→ What needs to be done: Only certain lines below are wanted: those starting at the line containing "O -2.042 23.335 18.962" and ending at the line containing "O -5.993 8.481 21.117", both included, each retyped exactly.

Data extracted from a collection
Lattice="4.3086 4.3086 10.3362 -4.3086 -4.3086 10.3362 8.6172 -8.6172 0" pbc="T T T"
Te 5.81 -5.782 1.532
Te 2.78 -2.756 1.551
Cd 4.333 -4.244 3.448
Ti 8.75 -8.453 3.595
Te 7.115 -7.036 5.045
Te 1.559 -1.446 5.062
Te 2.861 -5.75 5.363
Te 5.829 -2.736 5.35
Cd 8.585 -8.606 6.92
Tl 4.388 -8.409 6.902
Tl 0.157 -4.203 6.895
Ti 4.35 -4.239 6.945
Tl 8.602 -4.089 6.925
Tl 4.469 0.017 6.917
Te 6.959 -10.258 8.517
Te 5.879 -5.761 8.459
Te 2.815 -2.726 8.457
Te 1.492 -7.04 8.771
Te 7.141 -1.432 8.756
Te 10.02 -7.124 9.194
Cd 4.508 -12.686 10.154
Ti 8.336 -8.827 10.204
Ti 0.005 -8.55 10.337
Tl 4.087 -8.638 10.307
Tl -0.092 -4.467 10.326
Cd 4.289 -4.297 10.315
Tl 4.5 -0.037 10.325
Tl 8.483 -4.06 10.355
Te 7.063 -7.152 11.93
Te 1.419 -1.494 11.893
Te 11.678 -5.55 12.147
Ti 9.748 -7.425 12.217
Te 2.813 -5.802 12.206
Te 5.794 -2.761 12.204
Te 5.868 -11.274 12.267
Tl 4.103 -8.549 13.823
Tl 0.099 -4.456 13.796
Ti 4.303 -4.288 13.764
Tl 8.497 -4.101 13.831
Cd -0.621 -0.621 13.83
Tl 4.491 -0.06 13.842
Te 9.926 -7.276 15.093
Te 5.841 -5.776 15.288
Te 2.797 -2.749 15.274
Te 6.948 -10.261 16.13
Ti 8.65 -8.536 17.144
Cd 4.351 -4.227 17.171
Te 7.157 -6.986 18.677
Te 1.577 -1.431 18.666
---
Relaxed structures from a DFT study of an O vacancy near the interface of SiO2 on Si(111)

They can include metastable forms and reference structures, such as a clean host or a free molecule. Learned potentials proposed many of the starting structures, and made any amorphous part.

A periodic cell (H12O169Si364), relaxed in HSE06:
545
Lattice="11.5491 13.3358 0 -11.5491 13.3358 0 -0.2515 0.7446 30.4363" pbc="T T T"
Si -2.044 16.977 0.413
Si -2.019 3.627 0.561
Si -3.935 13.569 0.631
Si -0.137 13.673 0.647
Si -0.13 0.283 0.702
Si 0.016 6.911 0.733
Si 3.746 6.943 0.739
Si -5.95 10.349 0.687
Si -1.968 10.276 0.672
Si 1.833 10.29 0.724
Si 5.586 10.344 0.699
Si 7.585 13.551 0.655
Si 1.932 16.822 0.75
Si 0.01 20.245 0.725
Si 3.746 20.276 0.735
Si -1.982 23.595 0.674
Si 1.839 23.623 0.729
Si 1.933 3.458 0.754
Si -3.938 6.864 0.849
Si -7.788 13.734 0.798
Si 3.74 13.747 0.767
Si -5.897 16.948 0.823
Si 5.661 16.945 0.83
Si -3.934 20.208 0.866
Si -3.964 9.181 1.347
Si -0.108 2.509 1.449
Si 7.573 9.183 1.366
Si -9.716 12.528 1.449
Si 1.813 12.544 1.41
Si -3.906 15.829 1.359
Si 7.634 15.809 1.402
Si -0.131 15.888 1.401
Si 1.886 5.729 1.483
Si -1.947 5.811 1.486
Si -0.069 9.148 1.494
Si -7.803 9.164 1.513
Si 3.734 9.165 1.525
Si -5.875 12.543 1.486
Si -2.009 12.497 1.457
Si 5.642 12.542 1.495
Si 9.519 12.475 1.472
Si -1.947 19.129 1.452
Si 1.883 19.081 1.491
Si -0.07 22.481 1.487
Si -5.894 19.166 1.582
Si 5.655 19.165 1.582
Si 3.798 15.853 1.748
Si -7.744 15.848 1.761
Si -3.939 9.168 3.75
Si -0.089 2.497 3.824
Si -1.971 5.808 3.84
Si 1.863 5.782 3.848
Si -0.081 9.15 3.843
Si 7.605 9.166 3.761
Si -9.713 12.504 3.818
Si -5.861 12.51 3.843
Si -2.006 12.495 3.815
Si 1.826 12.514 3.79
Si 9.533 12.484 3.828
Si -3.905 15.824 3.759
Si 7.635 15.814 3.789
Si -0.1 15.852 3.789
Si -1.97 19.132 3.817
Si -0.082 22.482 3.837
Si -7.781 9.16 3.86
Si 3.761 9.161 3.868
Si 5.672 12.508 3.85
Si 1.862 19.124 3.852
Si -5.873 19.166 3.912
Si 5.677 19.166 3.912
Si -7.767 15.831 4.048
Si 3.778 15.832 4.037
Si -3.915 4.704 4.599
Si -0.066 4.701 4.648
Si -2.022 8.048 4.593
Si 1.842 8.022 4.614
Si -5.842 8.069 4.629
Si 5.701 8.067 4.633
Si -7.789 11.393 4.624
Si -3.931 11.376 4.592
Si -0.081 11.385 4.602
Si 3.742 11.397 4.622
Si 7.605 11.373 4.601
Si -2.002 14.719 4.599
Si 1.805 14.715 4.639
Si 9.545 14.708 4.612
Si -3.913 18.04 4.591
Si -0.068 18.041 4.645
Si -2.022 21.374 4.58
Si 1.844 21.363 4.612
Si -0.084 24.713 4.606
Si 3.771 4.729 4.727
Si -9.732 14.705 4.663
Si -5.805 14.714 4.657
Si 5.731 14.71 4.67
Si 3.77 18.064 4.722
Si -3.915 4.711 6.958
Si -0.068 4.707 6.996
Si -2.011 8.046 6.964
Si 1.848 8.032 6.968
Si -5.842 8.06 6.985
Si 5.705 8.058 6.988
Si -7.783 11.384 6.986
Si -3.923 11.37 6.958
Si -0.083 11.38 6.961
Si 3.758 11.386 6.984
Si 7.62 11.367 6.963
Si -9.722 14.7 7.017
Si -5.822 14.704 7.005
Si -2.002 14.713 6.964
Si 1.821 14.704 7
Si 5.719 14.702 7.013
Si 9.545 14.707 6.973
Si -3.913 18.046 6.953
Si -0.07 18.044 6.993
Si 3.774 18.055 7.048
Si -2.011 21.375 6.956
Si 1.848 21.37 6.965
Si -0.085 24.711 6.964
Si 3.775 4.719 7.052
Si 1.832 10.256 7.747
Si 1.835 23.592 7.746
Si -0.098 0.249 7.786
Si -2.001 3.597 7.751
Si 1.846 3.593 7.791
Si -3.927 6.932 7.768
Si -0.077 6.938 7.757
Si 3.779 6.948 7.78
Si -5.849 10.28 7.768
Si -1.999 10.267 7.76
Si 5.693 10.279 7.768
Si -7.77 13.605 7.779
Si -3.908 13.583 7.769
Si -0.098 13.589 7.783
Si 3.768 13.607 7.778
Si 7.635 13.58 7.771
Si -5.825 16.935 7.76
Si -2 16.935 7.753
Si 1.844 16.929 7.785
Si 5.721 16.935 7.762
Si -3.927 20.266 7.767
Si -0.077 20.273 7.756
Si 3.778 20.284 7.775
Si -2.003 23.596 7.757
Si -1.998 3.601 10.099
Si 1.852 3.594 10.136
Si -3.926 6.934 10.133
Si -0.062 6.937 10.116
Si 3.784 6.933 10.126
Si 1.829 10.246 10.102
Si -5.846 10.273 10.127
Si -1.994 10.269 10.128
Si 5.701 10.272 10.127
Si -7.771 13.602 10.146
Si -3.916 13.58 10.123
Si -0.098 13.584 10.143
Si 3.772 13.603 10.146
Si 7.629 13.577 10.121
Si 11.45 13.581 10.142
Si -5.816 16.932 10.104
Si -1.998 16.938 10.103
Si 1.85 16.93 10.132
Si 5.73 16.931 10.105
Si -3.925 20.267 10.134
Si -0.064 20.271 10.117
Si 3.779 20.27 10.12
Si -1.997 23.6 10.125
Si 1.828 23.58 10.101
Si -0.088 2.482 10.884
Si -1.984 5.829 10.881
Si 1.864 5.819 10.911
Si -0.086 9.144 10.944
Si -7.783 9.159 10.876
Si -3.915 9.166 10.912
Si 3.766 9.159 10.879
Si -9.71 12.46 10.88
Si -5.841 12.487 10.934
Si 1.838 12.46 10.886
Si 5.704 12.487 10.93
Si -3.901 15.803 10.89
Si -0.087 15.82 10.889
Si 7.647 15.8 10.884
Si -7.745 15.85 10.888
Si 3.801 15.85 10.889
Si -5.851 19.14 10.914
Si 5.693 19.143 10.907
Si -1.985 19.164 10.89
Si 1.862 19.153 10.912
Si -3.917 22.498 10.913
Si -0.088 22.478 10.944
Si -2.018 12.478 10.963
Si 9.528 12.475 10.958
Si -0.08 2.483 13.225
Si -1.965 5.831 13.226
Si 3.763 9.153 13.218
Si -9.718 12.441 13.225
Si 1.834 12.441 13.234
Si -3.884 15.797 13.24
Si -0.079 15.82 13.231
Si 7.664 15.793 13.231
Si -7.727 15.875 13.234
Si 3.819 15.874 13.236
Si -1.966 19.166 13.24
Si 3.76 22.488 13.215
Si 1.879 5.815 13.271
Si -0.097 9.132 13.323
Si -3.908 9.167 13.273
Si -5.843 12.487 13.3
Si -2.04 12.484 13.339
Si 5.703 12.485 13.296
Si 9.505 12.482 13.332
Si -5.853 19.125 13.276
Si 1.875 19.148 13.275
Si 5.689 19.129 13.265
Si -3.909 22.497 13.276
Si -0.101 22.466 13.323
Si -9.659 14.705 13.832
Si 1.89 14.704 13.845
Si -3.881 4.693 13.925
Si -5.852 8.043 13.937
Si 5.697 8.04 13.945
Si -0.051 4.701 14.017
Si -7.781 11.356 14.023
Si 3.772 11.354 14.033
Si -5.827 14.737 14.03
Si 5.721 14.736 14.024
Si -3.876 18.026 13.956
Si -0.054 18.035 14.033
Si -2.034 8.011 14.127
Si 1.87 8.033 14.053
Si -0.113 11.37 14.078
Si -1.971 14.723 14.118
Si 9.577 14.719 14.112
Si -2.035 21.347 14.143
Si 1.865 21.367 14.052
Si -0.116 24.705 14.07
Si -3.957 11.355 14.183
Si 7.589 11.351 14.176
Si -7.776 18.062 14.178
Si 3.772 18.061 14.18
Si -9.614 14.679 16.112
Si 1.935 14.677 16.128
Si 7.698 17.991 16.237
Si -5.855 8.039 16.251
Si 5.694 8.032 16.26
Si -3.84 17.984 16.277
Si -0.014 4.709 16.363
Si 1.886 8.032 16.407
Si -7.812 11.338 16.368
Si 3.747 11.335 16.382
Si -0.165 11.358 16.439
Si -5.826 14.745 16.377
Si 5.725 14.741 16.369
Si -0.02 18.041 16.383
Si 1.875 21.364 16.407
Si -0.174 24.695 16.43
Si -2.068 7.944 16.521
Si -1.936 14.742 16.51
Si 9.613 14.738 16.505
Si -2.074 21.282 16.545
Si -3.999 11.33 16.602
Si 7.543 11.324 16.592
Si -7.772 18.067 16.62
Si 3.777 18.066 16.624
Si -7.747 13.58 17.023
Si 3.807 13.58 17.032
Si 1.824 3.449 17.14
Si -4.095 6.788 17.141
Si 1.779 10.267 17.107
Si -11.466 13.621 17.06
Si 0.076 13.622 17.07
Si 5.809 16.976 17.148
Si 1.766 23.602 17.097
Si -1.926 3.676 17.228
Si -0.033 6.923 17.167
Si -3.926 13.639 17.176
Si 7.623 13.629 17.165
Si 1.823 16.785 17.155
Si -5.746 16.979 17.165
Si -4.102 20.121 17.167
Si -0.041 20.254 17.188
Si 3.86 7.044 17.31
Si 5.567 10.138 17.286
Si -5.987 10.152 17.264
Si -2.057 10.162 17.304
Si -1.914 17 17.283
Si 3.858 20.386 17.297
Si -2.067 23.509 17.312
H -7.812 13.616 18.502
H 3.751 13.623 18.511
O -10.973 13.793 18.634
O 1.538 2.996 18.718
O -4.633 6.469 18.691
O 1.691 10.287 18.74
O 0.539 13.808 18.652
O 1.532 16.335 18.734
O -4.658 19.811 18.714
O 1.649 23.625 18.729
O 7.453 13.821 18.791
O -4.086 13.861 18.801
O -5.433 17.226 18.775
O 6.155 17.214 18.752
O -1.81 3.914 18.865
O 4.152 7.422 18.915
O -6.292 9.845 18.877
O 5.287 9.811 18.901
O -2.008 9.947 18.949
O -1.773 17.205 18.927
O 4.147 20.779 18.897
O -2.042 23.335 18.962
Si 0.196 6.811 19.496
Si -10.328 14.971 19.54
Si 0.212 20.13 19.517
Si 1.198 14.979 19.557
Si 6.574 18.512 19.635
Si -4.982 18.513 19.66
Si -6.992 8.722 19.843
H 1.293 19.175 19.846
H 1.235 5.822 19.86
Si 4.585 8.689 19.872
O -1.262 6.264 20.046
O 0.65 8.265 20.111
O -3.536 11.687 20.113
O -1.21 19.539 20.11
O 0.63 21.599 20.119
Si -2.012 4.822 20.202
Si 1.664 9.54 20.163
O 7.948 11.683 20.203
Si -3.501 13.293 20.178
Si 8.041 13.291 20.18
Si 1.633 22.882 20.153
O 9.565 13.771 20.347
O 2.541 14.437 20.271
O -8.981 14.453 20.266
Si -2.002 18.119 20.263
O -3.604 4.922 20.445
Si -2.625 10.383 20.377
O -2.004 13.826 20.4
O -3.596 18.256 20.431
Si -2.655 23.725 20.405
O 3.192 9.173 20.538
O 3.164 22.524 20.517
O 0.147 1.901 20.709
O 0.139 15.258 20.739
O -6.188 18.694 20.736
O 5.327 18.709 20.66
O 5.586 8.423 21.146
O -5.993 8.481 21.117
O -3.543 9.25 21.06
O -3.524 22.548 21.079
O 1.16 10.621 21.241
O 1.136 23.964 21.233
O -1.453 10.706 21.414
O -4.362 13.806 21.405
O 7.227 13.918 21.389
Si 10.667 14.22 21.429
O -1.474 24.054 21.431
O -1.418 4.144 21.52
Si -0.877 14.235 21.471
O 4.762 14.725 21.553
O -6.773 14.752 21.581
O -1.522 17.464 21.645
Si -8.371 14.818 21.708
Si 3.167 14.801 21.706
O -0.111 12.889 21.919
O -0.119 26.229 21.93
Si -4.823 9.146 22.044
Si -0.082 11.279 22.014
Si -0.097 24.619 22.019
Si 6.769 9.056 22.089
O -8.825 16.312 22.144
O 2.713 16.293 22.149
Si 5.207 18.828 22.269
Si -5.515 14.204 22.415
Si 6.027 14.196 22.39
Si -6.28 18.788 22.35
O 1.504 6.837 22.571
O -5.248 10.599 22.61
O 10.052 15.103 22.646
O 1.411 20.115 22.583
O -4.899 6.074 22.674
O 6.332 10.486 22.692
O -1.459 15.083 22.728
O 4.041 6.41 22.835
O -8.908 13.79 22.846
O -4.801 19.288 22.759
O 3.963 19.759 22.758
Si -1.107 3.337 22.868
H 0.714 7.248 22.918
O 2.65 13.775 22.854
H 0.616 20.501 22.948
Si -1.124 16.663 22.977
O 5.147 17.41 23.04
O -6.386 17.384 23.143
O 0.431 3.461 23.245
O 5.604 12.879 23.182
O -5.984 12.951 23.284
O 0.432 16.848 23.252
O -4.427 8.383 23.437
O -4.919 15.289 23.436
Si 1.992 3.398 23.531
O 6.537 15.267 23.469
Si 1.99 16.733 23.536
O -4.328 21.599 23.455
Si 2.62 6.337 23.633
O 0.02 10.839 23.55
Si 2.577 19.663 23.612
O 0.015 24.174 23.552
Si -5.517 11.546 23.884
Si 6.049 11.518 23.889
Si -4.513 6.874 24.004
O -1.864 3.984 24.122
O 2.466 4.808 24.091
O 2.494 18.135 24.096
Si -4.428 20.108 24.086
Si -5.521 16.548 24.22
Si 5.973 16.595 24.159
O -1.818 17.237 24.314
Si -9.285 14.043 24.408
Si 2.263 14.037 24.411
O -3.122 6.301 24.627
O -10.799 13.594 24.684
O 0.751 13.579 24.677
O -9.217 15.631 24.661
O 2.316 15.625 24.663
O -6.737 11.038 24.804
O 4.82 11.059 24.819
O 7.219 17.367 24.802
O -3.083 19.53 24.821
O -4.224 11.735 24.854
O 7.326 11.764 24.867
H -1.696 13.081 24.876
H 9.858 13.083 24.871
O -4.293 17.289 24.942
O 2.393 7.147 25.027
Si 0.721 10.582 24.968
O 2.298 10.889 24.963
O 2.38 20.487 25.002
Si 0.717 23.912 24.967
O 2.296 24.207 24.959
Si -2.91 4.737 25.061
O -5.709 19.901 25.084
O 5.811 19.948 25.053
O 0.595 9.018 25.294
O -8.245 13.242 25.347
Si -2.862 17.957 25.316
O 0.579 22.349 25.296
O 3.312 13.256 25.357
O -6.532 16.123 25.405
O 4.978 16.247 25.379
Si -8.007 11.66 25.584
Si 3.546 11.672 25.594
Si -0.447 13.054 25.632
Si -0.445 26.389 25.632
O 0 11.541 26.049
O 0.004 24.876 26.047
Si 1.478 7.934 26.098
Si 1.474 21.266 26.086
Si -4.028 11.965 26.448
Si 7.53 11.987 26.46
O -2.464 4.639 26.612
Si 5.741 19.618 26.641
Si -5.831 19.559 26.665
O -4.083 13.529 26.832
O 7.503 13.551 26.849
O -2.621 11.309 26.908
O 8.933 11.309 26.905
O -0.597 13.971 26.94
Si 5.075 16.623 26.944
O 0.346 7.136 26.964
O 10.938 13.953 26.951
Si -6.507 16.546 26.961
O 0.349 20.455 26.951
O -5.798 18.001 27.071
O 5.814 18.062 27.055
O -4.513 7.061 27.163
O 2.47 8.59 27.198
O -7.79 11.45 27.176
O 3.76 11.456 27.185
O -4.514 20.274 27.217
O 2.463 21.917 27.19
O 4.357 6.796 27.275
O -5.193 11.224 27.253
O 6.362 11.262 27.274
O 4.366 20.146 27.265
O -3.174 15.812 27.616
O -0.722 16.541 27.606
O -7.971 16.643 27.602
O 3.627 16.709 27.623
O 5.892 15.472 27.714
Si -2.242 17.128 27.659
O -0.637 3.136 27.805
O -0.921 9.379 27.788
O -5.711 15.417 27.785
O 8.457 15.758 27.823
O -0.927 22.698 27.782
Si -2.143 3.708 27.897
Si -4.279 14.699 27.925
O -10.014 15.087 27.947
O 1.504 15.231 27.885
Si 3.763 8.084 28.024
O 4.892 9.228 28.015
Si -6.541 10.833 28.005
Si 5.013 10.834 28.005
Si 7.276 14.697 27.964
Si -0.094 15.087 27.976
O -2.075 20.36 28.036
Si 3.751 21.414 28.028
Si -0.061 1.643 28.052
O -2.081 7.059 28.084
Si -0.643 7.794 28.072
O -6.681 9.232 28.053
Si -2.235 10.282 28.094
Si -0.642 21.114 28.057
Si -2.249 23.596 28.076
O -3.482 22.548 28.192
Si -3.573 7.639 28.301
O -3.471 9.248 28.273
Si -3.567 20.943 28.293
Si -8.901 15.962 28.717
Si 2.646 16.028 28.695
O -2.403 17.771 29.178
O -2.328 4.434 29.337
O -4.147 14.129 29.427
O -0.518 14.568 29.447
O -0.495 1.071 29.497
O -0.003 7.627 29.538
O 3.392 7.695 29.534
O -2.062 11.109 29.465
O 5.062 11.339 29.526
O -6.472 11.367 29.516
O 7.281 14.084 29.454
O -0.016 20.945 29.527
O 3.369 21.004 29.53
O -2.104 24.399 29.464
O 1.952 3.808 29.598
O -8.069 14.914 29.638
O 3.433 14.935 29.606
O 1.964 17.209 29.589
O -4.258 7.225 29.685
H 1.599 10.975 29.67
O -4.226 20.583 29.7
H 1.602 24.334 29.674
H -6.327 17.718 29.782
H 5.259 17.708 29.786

→ Written response:
O -2.042 23.335 18.962
Si 0.196 6.811 19.496
Si -10.328 14.971 19.54
Si 0.212 20.13 19.517
Si 1.198 14.979 19.557
Si 6.574 18.512 19.635
Si -4.982 18.513 19.66
Si -6.992 8.722 19.843
H 1.293 19.175 19.846
H 1.235 5.822 19.86
Si 4.585 8.689 19.872
O -1.262 6.264 20.046
O 0.65 8.265 20.111
O -3.536 11.687 20.113
O -1.21 19.539 20.11
O 0.63 21.599 20.119
Si -2.012 4.822 20.202
Si 1.664 9.54 20.163
O 7.948 11.683 20.203
Si -3.501 13.293 20.178
Si 8.041 13.291 20.18
Si 1.633 22.882 20.153
O 9.565 13.771 20.347
O 2.541 14.437 20.271
O -8.981 14.453 20.266
Si -2.002 18.119 20.263
O -3.604 4.922 20.445
Si -2.625 10.383 20.377
O -2.004 13.826 20.4
O -3.596 18.256 20.431
Si -2.655 23.725 20.405
O 3.192 9.173 20.538
O 3.164 22.524 20.517
O 0.147 1.901 20.709
O 0.139 15.258 20.739
O -6.188 18.694 20.736
O 5.327 18.709 20.66
O 5.586 8.423 21.146
O -5.993 8.481 21.117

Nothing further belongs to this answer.